_Exercise goal_
Both the line with "0.458 states/eV per atom" and the line with "1.391 states/eV per atom" in the records below must appear in the output, along with every line between them, exactly and with nothing added.

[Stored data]
= Beginning of Section =

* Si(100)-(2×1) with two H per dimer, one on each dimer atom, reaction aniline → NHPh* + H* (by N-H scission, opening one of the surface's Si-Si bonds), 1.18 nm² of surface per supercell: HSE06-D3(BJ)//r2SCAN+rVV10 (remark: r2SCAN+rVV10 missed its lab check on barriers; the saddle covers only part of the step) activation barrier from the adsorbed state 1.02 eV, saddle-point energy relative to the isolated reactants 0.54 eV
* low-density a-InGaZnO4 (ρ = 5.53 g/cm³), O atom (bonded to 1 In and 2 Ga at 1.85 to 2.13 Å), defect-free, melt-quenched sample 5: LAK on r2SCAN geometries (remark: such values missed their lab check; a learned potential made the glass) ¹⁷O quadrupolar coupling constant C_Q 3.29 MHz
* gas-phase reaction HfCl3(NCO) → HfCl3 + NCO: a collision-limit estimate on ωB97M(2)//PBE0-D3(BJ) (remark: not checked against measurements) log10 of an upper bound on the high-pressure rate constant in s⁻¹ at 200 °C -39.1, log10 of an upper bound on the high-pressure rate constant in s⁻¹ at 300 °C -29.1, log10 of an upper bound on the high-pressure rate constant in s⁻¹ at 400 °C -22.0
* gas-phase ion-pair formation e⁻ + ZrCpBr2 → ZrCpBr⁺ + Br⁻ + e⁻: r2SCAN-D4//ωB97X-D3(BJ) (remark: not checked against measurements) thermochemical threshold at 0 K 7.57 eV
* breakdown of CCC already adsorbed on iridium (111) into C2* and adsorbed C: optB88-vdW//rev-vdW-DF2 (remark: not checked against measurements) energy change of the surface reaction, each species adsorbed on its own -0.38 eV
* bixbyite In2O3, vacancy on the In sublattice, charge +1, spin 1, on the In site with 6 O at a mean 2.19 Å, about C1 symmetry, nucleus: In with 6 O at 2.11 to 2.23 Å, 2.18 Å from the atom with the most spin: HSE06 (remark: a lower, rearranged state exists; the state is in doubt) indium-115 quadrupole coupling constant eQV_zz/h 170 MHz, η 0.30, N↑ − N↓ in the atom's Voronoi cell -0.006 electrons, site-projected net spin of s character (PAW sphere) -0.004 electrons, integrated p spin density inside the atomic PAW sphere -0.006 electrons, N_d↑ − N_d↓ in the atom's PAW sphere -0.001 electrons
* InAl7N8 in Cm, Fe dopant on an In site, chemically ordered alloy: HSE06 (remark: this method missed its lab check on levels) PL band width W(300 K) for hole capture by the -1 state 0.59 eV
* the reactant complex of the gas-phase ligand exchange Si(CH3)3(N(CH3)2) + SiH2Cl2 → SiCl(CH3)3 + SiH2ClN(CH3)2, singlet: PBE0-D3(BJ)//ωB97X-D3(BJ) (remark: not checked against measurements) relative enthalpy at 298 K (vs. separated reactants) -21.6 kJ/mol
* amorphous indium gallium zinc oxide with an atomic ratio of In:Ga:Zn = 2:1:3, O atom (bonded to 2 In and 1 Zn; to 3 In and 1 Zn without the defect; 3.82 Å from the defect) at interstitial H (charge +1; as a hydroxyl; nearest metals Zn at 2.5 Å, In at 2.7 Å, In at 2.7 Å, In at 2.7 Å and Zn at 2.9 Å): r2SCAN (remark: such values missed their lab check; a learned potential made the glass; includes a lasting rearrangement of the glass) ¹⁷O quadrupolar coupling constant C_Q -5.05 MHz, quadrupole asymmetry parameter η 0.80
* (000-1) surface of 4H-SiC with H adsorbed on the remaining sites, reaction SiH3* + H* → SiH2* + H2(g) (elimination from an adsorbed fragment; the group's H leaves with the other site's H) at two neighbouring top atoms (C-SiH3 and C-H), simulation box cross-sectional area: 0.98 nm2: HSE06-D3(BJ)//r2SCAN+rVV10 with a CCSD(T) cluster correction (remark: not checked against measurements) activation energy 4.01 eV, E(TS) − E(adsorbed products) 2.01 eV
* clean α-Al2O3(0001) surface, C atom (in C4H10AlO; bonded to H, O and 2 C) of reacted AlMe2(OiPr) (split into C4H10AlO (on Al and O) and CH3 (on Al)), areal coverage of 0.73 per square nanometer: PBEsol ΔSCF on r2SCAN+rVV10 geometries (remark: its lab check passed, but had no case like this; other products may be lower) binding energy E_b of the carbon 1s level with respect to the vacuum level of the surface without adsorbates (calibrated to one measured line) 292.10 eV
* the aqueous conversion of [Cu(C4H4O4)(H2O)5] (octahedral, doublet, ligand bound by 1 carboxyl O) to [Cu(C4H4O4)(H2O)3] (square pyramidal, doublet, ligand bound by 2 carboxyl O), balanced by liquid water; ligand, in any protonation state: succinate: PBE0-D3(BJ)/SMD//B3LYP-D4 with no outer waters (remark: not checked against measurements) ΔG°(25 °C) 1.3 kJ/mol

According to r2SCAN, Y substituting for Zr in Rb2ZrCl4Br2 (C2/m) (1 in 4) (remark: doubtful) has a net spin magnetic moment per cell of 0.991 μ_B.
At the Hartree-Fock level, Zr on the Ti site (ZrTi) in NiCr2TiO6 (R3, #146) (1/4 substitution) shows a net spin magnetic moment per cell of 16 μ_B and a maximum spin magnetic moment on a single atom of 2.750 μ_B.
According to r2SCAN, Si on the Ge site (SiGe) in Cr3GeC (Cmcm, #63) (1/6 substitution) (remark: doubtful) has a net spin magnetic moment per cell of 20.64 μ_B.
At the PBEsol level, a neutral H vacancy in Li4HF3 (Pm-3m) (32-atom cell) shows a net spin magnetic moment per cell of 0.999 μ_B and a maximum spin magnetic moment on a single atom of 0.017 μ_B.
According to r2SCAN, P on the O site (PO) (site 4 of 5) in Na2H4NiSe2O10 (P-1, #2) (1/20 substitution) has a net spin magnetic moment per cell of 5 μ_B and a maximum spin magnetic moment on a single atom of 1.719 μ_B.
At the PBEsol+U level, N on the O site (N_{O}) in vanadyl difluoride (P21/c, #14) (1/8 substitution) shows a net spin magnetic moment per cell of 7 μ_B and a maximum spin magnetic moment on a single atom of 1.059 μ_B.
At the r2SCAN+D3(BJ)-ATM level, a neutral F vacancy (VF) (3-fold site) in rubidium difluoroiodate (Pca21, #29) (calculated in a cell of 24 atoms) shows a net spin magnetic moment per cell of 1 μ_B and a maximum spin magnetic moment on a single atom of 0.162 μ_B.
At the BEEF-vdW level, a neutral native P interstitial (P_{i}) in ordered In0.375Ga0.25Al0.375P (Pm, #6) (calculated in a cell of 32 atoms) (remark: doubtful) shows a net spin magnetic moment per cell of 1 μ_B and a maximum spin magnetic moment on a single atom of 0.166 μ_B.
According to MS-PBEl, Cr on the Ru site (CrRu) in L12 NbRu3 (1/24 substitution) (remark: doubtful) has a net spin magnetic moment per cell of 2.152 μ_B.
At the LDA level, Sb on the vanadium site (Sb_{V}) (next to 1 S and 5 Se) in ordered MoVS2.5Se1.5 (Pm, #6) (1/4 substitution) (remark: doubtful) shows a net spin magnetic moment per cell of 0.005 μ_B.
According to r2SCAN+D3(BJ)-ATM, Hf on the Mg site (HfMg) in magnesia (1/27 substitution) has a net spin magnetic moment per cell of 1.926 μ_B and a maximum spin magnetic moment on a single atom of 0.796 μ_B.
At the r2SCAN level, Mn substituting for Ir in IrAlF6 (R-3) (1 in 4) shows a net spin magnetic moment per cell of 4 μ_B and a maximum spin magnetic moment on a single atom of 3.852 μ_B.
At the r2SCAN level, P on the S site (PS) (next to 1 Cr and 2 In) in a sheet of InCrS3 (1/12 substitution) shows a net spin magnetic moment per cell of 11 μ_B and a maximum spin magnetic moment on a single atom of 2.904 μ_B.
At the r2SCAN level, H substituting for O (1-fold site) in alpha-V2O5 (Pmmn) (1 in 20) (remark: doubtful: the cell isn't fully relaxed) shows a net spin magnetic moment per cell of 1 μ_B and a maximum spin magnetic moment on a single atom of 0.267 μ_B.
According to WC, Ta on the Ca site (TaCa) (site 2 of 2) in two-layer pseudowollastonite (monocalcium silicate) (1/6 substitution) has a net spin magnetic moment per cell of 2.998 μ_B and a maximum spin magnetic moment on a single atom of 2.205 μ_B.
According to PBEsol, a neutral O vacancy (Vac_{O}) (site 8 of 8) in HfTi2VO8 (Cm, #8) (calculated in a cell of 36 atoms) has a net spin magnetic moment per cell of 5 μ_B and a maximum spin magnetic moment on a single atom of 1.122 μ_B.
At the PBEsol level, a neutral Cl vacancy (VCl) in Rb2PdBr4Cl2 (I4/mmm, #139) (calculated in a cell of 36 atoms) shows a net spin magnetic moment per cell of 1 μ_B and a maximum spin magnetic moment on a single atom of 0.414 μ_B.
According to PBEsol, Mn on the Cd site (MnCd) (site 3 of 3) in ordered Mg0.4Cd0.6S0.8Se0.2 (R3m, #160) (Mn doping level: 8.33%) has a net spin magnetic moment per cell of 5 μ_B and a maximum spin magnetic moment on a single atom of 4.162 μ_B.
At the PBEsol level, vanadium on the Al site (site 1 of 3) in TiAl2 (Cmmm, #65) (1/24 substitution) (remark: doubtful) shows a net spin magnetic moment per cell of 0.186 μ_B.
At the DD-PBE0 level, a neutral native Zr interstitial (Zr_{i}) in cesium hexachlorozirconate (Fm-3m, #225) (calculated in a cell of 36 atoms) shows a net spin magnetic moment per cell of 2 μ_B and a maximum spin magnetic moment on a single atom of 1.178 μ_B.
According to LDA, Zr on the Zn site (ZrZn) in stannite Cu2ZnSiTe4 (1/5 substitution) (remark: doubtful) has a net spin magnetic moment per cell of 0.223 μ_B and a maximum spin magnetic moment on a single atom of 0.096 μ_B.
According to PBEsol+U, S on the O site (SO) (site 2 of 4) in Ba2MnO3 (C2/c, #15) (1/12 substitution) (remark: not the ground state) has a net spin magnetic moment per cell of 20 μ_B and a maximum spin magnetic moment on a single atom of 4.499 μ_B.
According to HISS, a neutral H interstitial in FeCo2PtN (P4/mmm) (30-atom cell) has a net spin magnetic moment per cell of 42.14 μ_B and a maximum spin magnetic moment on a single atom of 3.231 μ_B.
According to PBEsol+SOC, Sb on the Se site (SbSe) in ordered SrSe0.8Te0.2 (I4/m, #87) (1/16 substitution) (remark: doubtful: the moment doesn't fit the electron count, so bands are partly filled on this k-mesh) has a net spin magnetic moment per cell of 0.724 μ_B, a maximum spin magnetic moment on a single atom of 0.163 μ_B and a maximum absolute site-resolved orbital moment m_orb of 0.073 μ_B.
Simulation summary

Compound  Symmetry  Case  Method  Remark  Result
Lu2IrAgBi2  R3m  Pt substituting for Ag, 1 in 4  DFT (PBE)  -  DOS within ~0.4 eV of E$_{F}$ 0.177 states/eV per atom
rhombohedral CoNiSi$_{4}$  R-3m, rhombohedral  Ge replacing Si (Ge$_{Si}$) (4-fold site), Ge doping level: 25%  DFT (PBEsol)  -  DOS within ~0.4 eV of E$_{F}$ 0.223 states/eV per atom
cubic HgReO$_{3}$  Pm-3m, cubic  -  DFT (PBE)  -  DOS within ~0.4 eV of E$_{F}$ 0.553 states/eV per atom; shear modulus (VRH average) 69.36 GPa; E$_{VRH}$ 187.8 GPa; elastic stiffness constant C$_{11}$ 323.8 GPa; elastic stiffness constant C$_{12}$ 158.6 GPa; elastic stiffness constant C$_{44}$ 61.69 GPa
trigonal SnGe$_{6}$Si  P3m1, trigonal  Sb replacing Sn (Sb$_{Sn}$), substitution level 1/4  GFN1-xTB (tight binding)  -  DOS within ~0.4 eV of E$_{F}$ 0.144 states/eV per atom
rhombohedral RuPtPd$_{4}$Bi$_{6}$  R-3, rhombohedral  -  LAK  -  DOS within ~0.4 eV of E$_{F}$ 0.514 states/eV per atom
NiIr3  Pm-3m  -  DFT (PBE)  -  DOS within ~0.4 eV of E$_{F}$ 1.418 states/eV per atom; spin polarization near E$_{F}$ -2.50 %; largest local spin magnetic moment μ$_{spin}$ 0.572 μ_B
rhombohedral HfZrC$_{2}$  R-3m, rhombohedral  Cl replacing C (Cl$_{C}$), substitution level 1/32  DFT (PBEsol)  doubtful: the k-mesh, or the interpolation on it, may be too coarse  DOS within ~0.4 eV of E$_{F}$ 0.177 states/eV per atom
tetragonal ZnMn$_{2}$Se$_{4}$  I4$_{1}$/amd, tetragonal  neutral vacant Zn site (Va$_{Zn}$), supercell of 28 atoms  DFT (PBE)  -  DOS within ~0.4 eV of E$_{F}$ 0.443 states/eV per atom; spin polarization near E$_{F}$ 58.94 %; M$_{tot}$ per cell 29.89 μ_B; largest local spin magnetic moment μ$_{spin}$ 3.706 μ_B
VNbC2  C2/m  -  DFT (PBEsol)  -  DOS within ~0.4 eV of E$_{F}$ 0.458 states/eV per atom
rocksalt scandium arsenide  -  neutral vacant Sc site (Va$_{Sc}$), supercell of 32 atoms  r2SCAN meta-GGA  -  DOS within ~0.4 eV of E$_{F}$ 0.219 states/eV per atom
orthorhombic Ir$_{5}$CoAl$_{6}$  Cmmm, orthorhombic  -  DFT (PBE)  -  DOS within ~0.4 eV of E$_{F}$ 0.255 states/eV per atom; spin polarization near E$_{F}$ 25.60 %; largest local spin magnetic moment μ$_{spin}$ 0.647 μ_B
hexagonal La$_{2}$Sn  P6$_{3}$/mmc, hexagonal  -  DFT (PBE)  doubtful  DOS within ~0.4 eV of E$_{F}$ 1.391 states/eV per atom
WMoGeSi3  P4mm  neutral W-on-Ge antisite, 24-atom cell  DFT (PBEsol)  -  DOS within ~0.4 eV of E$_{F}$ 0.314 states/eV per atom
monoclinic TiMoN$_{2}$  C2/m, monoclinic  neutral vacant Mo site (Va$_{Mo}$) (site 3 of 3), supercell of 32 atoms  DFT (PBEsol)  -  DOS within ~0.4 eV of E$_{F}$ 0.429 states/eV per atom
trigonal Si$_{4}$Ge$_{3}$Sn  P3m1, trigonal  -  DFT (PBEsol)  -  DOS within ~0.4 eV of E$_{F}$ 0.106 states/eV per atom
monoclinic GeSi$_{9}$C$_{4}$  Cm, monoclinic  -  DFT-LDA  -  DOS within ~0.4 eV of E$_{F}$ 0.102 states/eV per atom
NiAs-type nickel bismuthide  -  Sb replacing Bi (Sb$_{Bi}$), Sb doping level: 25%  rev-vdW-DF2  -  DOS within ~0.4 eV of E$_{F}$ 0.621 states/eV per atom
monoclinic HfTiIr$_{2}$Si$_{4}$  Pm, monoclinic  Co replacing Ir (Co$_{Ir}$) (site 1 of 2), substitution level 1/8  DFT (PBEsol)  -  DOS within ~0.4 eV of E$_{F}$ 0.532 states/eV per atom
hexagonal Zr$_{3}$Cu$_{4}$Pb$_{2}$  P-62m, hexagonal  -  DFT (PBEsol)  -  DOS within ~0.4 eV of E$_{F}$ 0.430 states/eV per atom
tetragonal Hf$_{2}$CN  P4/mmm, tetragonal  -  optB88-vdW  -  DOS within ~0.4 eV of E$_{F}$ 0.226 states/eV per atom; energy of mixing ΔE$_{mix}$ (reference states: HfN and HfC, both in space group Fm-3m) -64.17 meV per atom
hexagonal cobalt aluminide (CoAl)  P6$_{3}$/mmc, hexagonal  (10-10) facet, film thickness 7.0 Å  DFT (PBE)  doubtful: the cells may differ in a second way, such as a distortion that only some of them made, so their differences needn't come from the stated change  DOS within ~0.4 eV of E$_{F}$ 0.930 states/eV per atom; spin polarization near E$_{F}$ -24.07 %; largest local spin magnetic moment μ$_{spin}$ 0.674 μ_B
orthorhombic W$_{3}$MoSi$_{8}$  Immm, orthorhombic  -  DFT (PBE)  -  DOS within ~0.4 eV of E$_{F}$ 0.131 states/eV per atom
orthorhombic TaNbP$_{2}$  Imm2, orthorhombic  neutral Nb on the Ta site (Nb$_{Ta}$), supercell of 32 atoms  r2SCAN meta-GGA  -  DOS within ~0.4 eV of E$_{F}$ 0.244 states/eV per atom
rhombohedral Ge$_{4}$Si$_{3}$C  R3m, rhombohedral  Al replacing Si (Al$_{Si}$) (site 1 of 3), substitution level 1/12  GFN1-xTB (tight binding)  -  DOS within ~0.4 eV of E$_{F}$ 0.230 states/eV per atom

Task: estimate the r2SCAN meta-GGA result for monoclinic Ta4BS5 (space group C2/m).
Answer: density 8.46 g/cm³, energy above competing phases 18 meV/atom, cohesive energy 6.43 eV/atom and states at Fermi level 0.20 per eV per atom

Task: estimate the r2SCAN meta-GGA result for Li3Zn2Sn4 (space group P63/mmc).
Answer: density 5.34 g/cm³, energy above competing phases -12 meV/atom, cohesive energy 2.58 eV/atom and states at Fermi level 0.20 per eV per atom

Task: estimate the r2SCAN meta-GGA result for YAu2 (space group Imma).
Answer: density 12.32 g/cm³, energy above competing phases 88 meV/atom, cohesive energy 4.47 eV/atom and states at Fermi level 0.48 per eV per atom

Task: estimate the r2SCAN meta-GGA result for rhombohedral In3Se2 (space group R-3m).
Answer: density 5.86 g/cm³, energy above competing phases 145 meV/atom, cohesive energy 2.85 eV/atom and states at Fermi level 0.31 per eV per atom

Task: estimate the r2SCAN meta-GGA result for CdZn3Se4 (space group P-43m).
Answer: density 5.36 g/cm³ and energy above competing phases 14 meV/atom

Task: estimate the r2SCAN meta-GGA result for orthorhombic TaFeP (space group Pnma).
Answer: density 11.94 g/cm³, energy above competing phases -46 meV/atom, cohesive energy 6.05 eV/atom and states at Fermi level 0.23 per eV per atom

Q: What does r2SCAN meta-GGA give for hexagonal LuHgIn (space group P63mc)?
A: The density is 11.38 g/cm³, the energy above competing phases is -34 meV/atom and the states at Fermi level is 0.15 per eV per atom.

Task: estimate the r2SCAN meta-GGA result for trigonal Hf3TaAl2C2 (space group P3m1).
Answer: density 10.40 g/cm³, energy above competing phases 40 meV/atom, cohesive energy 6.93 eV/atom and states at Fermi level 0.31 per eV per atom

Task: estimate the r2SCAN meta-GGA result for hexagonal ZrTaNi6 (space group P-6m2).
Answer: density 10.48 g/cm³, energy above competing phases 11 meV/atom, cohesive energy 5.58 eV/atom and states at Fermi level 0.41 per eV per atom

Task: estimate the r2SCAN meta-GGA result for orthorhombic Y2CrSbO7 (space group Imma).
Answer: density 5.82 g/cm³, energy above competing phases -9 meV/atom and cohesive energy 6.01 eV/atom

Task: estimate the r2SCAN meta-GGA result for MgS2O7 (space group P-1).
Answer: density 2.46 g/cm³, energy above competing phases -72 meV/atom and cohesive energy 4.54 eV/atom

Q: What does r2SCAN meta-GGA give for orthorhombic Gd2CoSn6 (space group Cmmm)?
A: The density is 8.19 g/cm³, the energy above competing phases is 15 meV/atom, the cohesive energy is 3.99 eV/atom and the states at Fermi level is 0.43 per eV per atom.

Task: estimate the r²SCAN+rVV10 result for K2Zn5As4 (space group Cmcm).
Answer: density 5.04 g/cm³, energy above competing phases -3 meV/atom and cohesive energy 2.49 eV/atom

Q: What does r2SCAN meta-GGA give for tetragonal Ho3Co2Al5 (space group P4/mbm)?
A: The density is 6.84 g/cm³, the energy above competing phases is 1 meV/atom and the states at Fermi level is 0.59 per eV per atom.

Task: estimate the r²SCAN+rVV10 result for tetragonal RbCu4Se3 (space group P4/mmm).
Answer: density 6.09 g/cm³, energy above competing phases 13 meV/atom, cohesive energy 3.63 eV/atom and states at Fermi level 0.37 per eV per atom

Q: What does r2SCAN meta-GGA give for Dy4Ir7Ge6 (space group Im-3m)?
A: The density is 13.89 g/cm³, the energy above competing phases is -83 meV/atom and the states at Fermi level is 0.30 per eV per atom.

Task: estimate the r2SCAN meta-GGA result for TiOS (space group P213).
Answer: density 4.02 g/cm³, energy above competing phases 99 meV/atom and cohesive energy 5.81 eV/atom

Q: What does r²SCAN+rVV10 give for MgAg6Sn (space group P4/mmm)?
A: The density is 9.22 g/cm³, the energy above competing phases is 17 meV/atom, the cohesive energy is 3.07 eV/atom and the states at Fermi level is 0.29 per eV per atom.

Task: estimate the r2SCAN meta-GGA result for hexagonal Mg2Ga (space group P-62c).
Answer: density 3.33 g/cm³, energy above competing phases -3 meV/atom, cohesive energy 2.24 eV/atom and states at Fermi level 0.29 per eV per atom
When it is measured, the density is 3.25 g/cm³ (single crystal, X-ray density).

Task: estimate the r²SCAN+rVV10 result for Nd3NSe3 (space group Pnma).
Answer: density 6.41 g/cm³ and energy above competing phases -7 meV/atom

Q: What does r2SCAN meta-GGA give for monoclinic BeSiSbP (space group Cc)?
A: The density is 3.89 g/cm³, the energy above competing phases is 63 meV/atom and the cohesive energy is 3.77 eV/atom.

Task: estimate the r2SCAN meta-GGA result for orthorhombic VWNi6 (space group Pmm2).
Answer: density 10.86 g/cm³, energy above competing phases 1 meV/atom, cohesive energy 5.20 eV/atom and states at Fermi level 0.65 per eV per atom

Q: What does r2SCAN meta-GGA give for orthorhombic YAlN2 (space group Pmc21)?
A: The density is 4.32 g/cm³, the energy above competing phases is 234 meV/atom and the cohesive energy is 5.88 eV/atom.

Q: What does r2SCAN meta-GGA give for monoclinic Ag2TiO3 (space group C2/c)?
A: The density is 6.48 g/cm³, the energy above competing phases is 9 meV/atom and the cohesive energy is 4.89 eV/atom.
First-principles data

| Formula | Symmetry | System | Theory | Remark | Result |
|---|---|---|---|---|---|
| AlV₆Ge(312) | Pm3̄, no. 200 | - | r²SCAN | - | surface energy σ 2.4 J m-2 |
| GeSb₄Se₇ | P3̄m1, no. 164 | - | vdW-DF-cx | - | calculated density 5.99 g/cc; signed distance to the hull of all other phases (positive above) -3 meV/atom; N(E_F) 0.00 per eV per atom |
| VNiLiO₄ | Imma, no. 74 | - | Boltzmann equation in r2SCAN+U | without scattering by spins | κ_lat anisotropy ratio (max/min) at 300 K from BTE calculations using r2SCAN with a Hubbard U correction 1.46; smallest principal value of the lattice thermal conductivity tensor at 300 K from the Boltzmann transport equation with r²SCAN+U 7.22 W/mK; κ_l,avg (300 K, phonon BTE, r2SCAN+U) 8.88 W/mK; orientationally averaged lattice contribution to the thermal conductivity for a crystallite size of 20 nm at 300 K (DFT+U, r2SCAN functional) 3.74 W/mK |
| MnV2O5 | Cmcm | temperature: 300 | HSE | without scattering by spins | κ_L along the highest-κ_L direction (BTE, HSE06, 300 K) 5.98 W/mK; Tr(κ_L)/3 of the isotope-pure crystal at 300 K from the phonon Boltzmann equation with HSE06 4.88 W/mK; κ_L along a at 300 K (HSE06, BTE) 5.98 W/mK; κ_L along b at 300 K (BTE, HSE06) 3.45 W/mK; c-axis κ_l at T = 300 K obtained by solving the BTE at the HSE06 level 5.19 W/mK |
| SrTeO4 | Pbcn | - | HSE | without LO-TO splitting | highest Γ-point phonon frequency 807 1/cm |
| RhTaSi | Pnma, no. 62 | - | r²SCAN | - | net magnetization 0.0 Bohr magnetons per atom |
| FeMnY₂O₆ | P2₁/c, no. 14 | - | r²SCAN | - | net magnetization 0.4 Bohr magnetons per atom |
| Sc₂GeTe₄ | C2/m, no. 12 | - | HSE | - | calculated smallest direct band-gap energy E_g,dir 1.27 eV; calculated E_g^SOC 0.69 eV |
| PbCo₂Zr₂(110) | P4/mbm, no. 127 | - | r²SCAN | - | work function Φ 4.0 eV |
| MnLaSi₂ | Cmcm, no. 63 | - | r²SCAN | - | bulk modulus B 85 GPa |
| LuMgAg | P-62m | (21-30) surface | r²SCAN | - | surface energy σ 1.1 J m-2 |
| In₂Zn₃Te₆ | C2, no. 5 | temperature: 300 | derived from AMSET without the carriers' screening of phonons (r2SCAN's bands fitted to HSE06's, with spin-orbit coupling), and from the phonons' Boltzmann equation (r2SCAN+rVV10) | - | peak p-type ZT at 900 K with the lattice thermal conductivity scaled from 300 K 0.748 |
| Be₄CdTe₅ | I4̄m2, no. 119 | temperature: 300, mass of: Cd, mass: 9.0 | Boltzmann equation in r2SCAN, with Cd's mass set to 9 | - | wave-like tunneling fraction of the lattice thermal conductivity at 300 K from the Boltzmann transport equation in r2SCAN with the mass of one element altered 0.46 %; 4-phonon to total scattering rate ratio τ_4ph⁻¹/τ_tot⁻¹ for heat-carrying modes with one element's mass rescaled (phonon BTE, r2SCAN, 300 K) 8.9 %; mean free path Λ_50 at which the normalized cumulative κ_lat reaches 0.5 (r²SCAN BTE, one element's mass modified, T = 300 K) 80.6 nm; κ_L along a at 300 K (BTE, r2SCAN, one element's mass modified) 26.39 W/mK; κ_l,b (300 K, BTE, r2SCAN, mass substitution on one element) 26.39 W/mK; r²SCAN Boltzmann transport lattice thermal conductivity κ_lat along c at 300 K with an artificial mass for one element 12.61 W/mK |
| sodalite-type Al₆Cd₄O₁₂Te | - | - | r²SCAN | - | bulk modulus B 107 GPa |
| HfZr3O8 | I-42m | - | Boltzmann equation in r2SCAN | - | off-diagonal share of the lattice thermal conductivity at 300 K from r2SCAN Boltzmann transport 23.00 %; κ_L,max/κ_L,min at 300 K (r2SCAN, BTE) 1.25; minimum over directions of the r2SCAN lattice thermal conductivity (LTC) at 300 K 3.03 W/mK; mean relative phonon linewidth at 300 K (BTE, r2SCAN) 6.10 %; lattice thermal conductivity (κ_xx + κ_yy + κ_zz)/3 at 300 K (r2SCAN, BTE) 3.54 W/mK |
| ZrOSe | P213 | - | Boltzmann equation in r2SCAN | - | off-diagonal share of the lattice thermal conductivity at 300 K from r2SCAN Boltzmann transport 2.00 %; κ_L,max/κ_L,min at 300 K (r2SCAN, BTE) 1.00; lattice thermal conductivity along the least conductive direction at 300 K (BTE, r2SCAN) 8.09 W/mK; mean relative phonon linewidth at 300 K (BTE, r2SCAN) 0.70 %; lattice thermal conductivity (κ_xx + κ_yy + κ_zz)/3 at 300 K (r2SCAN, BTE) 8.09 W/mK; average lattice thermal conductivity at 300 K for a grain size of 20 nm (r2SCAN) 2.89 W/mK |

= End of Section =

_Solution for this exercise_
VNbC2  C2/m  -  DFT (PBEsol)  -  DOS within ~0.4 eV of E$_{F}$ 0.458 states/eV per atom
rocksalt scandium arsenide  -  neutral vacant Sc site (Va$_{Sc}$), supercell of 32 atoms  r2SCAN meta-GGA  -  DOS within ~0.4 eV of E$_{F}$ 0.219 states/eV per atom
orthorhombic Ir$_{5}$CoAl$_{6}$  Cmmm, orthorhombic  -  DFT (PBE)  -  DOS within ~0.4 eV of E$_{F}$ 0.255 states/eV per atom; spin polarization near E$_{F}$ 25.60 %; largest local spin magnetic moment μ$_{spin}$ 0.647 μ_B
hexagonal La$_{2}$Sn  P6$_{3}$/mmc, hexagonal  -  DFT (PBE)  doubtful  DOS within ~0.4 eV of E$_{F}$ 1.391 states/eV per atom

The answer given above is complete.